The lines to repeat are those below from the one containing "According to ML-r2SCAN+rVV10, amorphous 64SiO2-21ZnO-15ZrO2" down to the one containing "Ti3Os on amorphous", both included; reproduce them exactly and nothing else.

BEGIN EXERCISE DATA

Estimates, from a fitted model

Columns: ML-estimated electron affinity E_A [eV]; ML-estimated band-gap energy [electron volts]; ML-estimated enthalpy of formation ΔH_f [eV/atom]; ML-estimated Young's modulus [GPa]
PbI4, 4.2, 1.64, -0.32, 14.6
TiCd2Te5, 4.4, 0.72, -0.52, 35.4
Bi4Ag3InLa4S15, 3.8, 1.37, -1.11, 64
holmium(III) telluride, 4.2, 0.95, -1.56, 61
Zn0.3Cd0.7SnSb2, 4.4, 0.18, -0.07, 53
CsLi2Sb (Fm-3m), 1.6, 1.41, -0.63, 26.5
PbMg2S4, 3.8, 2.07, -1.05, 59
NaRb2As, 1.5, 0.67, -0.45, 17.9
Mg0.09Zn0.91O, 4.5, 3.44, -1.91, 116
Cu2MgGeSe4 (P31), 4.3, 1.64, -0.59, 62
Ag0.59Ga0.575Si0.252Ge0.168S2, 4.0, 3.03, -0.68, 56
Hg4ZnC6Cl4S6O6, 3.4, 3.42, -0.65, 17.2
YbNa2GeS4, 3.9, 2.38, -1.43, 55
CH6NSn0.5Ge0.5Br3, 3.7, 2.23, -0.45, 14.8
Fe1.19Sn0.81N2, 4.1, 0.72, -0.11, 197
Li0.97Na0.03Br, 1.2, 7.35, -1.82, 38.6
Task: estimate the ML-r²SCAN result for Ac5Ge6Sb4Se20 in P-1.
Answer: average sound velocity 1.8 km s⁻¹

Q: What does ML-r²SCAN give for GaNiAu2 in I4/mcm, no. 140?
A: The atomic volume is 15 Å^3/atom.

Task: estimate the ML-r2SCAN+rVV10 result for Ba6Ge2Bi3P4 in Cm, no. 8.
Answer: Re(ε) at 633 nm 8

Task: estimate the ML-r²SCAN result for PtPdIrMn in P4mm, no. 99.
Answer: reflectivity (633 nm) 69 %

Values estimated by a neural network for known or invented materials:

Calculations on CuZnSnO4 (space group Imma) with ML-r2SCAN yield a mean electron effective mass of 1.32 m_e. With ML-r2SCAN, we obtain for PbHf2O5 (space group P21/c) a mean electron effective mass of 0.91 m_e. Calculations on Al(SeO4)F (space group Cc) with ML-r2SCAN yield a mean electron effective mass of 0.62 m_e. Calculations on LiNiCoF6 (space group P42nm) with ML-r2SCAN+U yield a mean electron effective mass of 30 m_e. Calculations on C6H14F4N2O2Zr (space group P-1) with ML-r2SCAN+rVV10 yield a mean electron effective mass of 21.3 m_e. Calculations on Zn2Sn3O8 (space group C2/m) with ML-r2SCAN yield a mean electron effective mass of 0.254 m_e. With ML-r2SCAN+rVV10, we obtain for C15H8Br2O3 (space group P-1) a mean electron effective mass of 6.4 m_e. Calculations on SrAgMgF6 (space group Pm) with ML-r2SCAN yield a mean electron effective mass of 12.7 m_e.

According to ML-r2SCAN+rVV10, amorphous Zn63Sn15In12Si10 oxide (remark: a learned potential made the glass) has a formation energy of -1.81 eV/atom.
At the ML-r2SCAN meta-GGA level, Ni69B13Hf13Zr5 metallic glass (remark: a learned potential made the glass) shows a formation energy of -0.29 eV/atom.
According to ML-r2SCAN meta-GGA, Nb47Zn53 metallic glass (remark: a learned potential made the glass) has a formation energy of 0.04 eV/atom.
According to ML-r2SCAN+rVV10, amorphous 57.5Y2O3-31.1Nb2O5-11.3TiO2 (mol%) (remark: a learned potential made the glass) has a formation energy of -3.52 eV/atom.
According to ML-r2SCAN+rVV10, a-Al76H10N14 (2.346 g/cc) (remark: a learned potential made the glass) has a formation energy of -0.19 eV/atom.
According to ML-r2SCAN+rVV10, amorphous 50In2O3-13.8Ga2O3-27.6SnO2-8.6Al2O3 (mol%) (remark: a learned potential made the glass) has a formation energy of -1.95 eV/atom.
At the ML-r2SCAN+rVV10 level, amorphous Al93Si7 oxynitride with 23% N (remark: a learned potential made the glass) shows a formation energy of -2.73 eV/atom.
According to ML-r2SCAN+rVV10, amorphous C77P16O7 at 2.629 g/cm³ (remark: a learned potential made the glass) has a formation energy of 0.30 eV/atom.
According to ML-r2SCAN+rVV10, amorphous C24H34Sb42 at 2.326 g/cm³ (remark: a learned potential made the glass) has a formation energy of 0.17 eV/atom.
According to ML-r2SCAN+rVV10, amorphous 64Al2O3-36Nb2O5 (mol%) (remark: a learned potential made the glass) has a formation energy of -3.05 eV/atom.
According to ML-r2SCAN+rVV10, amorphous Ti44Si41Sr15 oxide (remark: a learned potential made the glass) has a formation energy of -3.19 eV/atom.
At the ML-r2SCAN+rVV10 level, amorphous 66.4Al2O3-23SiO2-10.6La2O3 (mol%) (remark: a learned potential made the glass) shows a formation energy of -3.27 eV/atom.
According to ML-r2SCAN+rVV10, amorphous 21.2In2O3-31.5SnO2-26.7ZnO-20.6HfO2 (mol%) (remark: a learned potential made the glass) has a formation energy of -2.11 eV/atom.
According to ML-r2SCAN+rVV10, amorphous Si83Zr17 oxynitride with 7% N (remark: a learned potential made the glass) has a formation energy of -2.90 eV/atom.
At the ML-r2SCAN+rVV10 level, a-Si0.66Ge0.34O1.607N0.262 (remark: a learned potential made the glass) shows a formation energy of -2.25 eV/atom.
According to ML-r2SCAN+rVV10, amorphous 78.7SiO2-9.3P2O5-12CaO (mol%) (remark: a learned potential made the glass) has a formation energy of -2.89 eV/atom.
According to ML-r2SCAN+rVV10, amorphous 47.1B2O3-18.2La2O3-34.7SiO2 (mol%) (remark: a learned potential made the glass) has a formation energy of -2.95 eV/atom.
According to ML-r2SCAN meta-GGA, amorphous Si80Y20 (remark: a learned potential made the glass) has a formation energy of -0.07 eV/atom.
According to ML-r2SCAN meta-GGA, Zr53Al33Si14 metallic glass (remark: a learned potential made the glass) has a formation energy of -0.42 eV/atom.
According to ML-r2SCAN meta-GGA, Ti44Al37P19 metallic glass (remark: a learned potential made the glass) has a formation energy of -0.54 eV/atom.
According to ML-r2SCAN+rVV10, amorphous 64SiO2-21ZnO-15ZrO2 (mol%) (remark: a learned potential made the glass) has a formation energy of -2.84 eV/atom.
At the ML-r2SCAN meta-GGA level, Fe71Si15Zr9Ga5 metallic glass (remark: a learned potential made the glass) shows a formation energy of -0.08 eV/atom.
According to ML-r2SCAN+rVV10, a-Lu0.54Al0.27La0.19O0.719N0.521 (remark: a learned potential made the glass) has a formation energy of -2.67 eV/atom.
According to ML-r2SCAN meta-GGA, Co64Ta12Zr24 metallic glass (remark: a learned potential made the glass) has a formation energy of -0.04 eV/atom.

ML estimates for possibly hypothetical materials.

Formula, Functional, Remark, Unrelaxed work of separation [J m⁻²]
largely disordered IrMg on amorphous HfO2, ML-r²SCAN, a learned potential made the glass, 3.8
Ti3Ni/Al2O3, ML-r²SCAN, a learned potential made the glass, 3.6
Ti3Os on amorphous SiO2, ML-r²SCAN, a learned potential made the glass, 3.0
crystalline NbTaC2 on amorphous ZrO2 with 7 O/nm² between them, ML-r²SCAN, a learned potential made the glass, 2.9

Predictions of a model fitted to DFT for materials that may not exist.

ML-r²SCAN gives the (001) facet of Ce<sub>3</sub>Ge<sub>2</sub>Sn<sub>2</sub> [C2/m, No. 12] a surface energy of 0.80 J/m².
ML-r²SCAN+rVV10 gives the (01-18) surface of SrMgSeS [R3m] a surface energy of 0.54 J/m².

crystal & theory & remark & density [g/cm³] \\
\hline
amorphous (HfO₂)₀.₇₁₅(P₂O₅)₀.₁₃₃(B₂O₃)₀.₀₇₉(GeO₂)₀.₀₇₃ & ML-r2SCAN+rVV10 & a learned potential made the glass & 6.4 \\
amorphous Ge₄₆Te₂₀Se₃₄ (at.%) & ML-r2SCAN+rVV10 & a learned potential made the glass & 5.0 \\
amorphous (La₂O₃)₀.₃₃₃(HfO₂)₀.₅₆(ZrO₂)₀.₁₀₇ & ML-r2SCAN+rVV10 & a learned potential made the glass & 7.4 \\
amorphous Zr48Hf35Mg17 oxide & ML-r2SCAN+rVV10 & a learned potential made the glass & 6.7 \\
amorphous (Sc₂O₃)₀.₃₆₇(WO₃)₀.₅₆₁(In₂O₃)₀.₀₇₂ & ML-r2SCAN+rVV10 & a learned potential made the glass & 5.4 \\
amorphous Ge29Te48S23 & ML-r2SCAN+rVV10 & a learned potential made the glass & 4.7 \\
amorphous In₄₁Te₃₃S₂₆ (at.%) & ML-r2SCAN+rVV10 & a learned potential made the glass & 5.3 \\
amorphous Co₇₄Nb₁₅B₁₁ (at.%) & ML-r²SCAN & a learned potential made the glass & 8.7 \\
amorphous Ge₅₂S₄₈ (at.%) & ML-r2SCAN+rVV10 & a learned potential made the glass & 3.7 \\
amorphous (Ta₂O₅)₀.₅₇₅(PbO)₀.₄₂₅ & ML-r2SCAN+rVV10 & a learned potential made the glass & 7.9 \\
amorphous Ti₀.₆₈Si₀.₃₂O₁.₃₈N₀.₄₁ & ML-r2SCAN+rVV10 & a learned potential made the glass & 3.5 \\
amorphous Fe77Ti13Si10 oxide & ML-r2SCAN+rVV10 & a learned potential made the glass & 4.6 \\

Ra₂ZnWO₆ (Fm3̄m, #225) by ML-r2SCAN => Pugh's ductility index (B/G) 2.35
BaLa₂O₄ (Cmcm, #63) by ML-r2SCAN => below-bandgap Fresnel reflectance 0.114
SrRuIrO₆ (P312, #149) by ML-r2SCAN and HSE06 => longitudinal e_max 0.19 C/m2
olivine-type Mg₂SiSe₄ by ML-r2SCAN+U shifted to the HSE06 gap => predicted onset–gap separation (E_onset − E_gap) 0.504 eV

Neural-network predictions:

ML-r²SCAN with hybrid band edges predicts that amorphous N0.6Mg0.4O1.9 on top of 4H-SiC (remark: a learned potential made the glass; this method failed a lab check) has a conduction-band offset ΔEc (N0.6Mg0.4O1.9 relative to 4H-SiC) of 1.51 eV.

ML-r²SCAN predicts that K3(Au12H12)I (space group R-3m, rhombohedral) (calculated at 300 K) has a lattice thermal conductivity κ_pure of isotopically pure material of 0.54 W/(m K).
Output of a DFT surrogate for real and hypothetical materials.

Cs2Li3FeO4 (space group Ibam) by ML-r²SCAN → electron effective mass m* 21.0 m0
Surrogate-model predictions for materials that may not exist (not simulated directly).

With ML-r2SCAN, we obtain for Sr4YAg in C2/c a ΔHf of -0.01 eV atom⁻¹.
Calculations on InGaSb2(100) (P-4m2) [zincblende (110)] grown on YScO3(100) (Pnma) with ML-r2SCAN+rVV10 (remark: this method failed a lab check) yield a work of separation of 0.73 J/m^2.
With ML-r2SCAN, we obtain for the SiGe(110)–NbRh3 interface an interface energy E_int of -0.43 J/m^2.
Calculations on MoSi2N4 monolayer in contact with Ag(110) with ML-r2SCAN+rVV10 yield an unrelaxed work of separation W_sep of 0.43 J/m^2.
- BeCr2S4 [Fd-3m]: ML-DD-r2SCANH excess of the smallest direct bandgap over the fundamental bandgap at the DD-r2SCANH level 0.029 eV
- Ba2WO5 [C2]: ML-DD-r2SCANH with spin-orbit coupling excess of the smallest direct bandgap over the fundamental bandgap at the DD-r2SCANH level 0.106 eV
- HgCu3O4 [P-62c]: ML-DD-r2SCANH with spin-orbit coupling excess of the smallest direct bandgap over the fundamental bandgap at the DD-r2SCANH level 0.038 eV
- KAg2BiS3 [P21/c]: ML-DD-r2SCANH with spin-orbit coupling excess of the smallest direct bandgap over the fundamental bandgap at the DD-r2SCANH level 0.091 eV
- KBe4P3 [Cmcm]: ML-DD-r2SCANH with spin-orbit coupling excess of the smallest direct bandgap over the fundamental bandgap at the DD-r2SCANH level 0.029 eV
- GaC2P [P-4m2]: ML-DD-r2SCANH excess of the smallest direct bandgap over the fundamental bandgap at the DD-r2SCANH level 0.097 eV
- LaCd2O2(AsO4) [Cmc21]: ML-DD-r2SCANH with spin-orbit coupling excess of the smallest direct bandgap over the fundamental bandgap at the DD-r2SCANH level 0.148 eV
- KMoO3F [P21/m]: ML-DD-r2SCANH with spin-orbit coupling excess of the smallest direct bandgap over the fundamental bandgap at the DD-r2SCANH level 0.039 eV
- NaTlBr4 [I-4]: ML-DD-r2SCANH with spin-orbit coupling excess of the smallest direct bandgap over the fundamental bandgap at the DD-r2SCANH level 0.000 eV
- ScCrNbO7 [R-3]: ML-DD-r2SCANH with spin-orbit coupling excess of the smallest direct bandgap over the fundamental bandgap at the DD-r2SCANH level 0.010 eV
- VBi4P3O16 [P63]: ML-DD-r2SCANH with spin-orbit coupling excess of the smallest direct bandgap over the fundamental bandgap at the DD-r2SCANH level 0.050 eV
- ordered HfZn0.25Cd0.75Ag2SeS3 [P-1]: ML-DD-r2SCANH with spin-orbit coupling excess of the smallest direct bandgap over the fundamental bandgap at the DD-r2SCANH level 0.057 eV
- BiTaO4 [P-1]: ML-DD-r2SCANH with spin-orbit coupling excess of the smallest direct bandgap over the fundamental bandgap at the DD-r2SCANH level 0.044 eV
- Cs5Ga3O7 [C2/m]: ML-DD-r2SCANH with spin-orbit coupling excess of the smallest direct bandgap over the fundamental bandgap at the DD-r2SCANH level 0.012 eV
- LiAg2SbTeS3 [Pmn21]: ML-DD-r2SCANH with spin-orbit coupling excess of the smallest direct bandgap over the fundamental bandgap at the DD-r2SCANH level 0.012 eV
- Ag3TaTe4 [P-43m]: ML-DD-r2SCANH with spin-orbit coupling excess of the smallest direct bandgap over the fundamental bandgap at the DD-r2SCANH level 0.520 eV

Learned estimates of DFT results for possibly hypothetical materials

ML-r2SCAN shifted to the HSE06 gap run on Na₆NdB₃O₉ (P2₁/c) (remark: 4f levels left out) finished: estimated absorption edge offset above E_g = 0.800 eV
ML-r2SCAN run on TiNi9In2 (R-3m) finished: magnetization = 0.140 T
ML-r2SCAN+rVV10 and r2SCAN run on K6CoSe4 (P3c1) finished: intensity of the strongest infrared line = 292 km/mol
ML-r2SCAN run on La12Co6Pb (Im-3) finished: imaginary part of the interband dielectric function at 1 eV = 40.8
ML-r2SCAN run on Rh₃Hf (Pm-3m) finished: unscreened free-electron (Drude) plasma energy = 6.15 eV
ML-r2SCAN run on B₂GeO₆H₂ (C2/c) finished: intensity of the strongest infrared line = 2456 km/mol
ML-r2SCAN run on Mo₂PrCsO₈ (Pccm) finished: Fröhlich polaron constant α of conduction electrons = 6.5
ML-r2SCAN+rVV10 run on WRuO₄Br (C2/m) finished: magnetization M = 0.001 Bohr magnetons per atom
ML-HSE06 with spin–orbit coupling run on In0.8125Ga0.1875As/In0.375Al0.625As0.1875Sb0.8125 on InP(001) finished: estimated band gap E_g of In₀.₃₇₅Al₀.₆₂₅As₀.₁₈₇₅Sb₀.₈₁₂₅ = 0.96 eV
ML-r2SCAN+rVV10 with HSE06 band edges run on I-4 Cu₂ZnSnS₄(100)/F-43m GaN(100) heterostructure, coincidence cell 2 finished: conduction-band offset (Cu₂ZnSnS₄ minus GaN) = -0.12 eV
ML-HSE06 with spin–orbit coupling run on Ge/AlAs₀.₆₈₇₅P₀.₀₆₂₅Sb₀.₂₅, strained to Ge (110) finished: estimated band gap E_g of Ge = 0.71 eV
ML-r2SCAN run on PbS₂O₈ (R3) finished: C44 = 23.4 GPa
ML-r2SCAN run on W₂GaAgO₈ (P2/c), absolute temperature 300 K finished: coherences' conductivity κ_C as a percentage of total lattice thermal conductivity = 15.8
ML-r2SCAN+rVV10 shifted to the HSE06 gap run on silver niobate (AgNbO₃) (P-1) finished: η_max of an ideal 0.5 μm thick solar cell (direct transitions only) = 1.5 %
ML-r2SCAN run on Pd13Ge2 (P-1) finished: C11 = 232 GPa
ML-r2SCAN run on AuPdYCa (Amm2) finished: v_t = 1.82 km s⁻¹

Estimates from a network trained on simulations for known or invented materials.

When V on Zn's site in ZnV2O6 (space group C2/m) (in the growth that favours it most) is calculated with ML-r2SCAN with HSE06 band edges (remark: further charges may be stable), the defect formation energy at the valence band maximum (q = +2) is -4.05 eV.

END EXERCISE DATA

#### EXERCISE ANSWER:
According to ML-r2SCAN+rVV10, amorphous 64SiO2-21ZnO-15ZrO2 (mol%) (remark: a learned potential made the glass) has a formation energy of -2.84 eV/atom.
At the ML-r2SCAN meta-GGA level, Fe71Si15Zr9Ga5 metallic glass (remark: a learned potential made the glass) shows a formation energy of -0.08 eV/atom.
According to ML-r2SCAN+rVV10, a-Lu0.54Al0.27La0.19O0.719N0.521 (remark: a learned potential made the glass) has a formation energy of -2.67 eV/atom.
According to ML-r2SCAN meta-GGA, Co64Ta12Zr24 metallic glass (remark: a learned potential made the glass) has a formation energy of -0.04 eV/atom.

ML estimates for possibly hypothetical materials.

Formula, Functional, Remark, Unrelaxed work of separation [J m⁻²]
largely disordered IrMg on amorphous HfO2, ML-r²SCAN, a learned potential made the glass, 3.8
Ti3Ni/Al2O3, ML-r²SCAN, a learned potential made the glass, 3.6
Ti3Os on amorphous SiO2, ML-r²SCAN, a learned potential made the glass, 3.0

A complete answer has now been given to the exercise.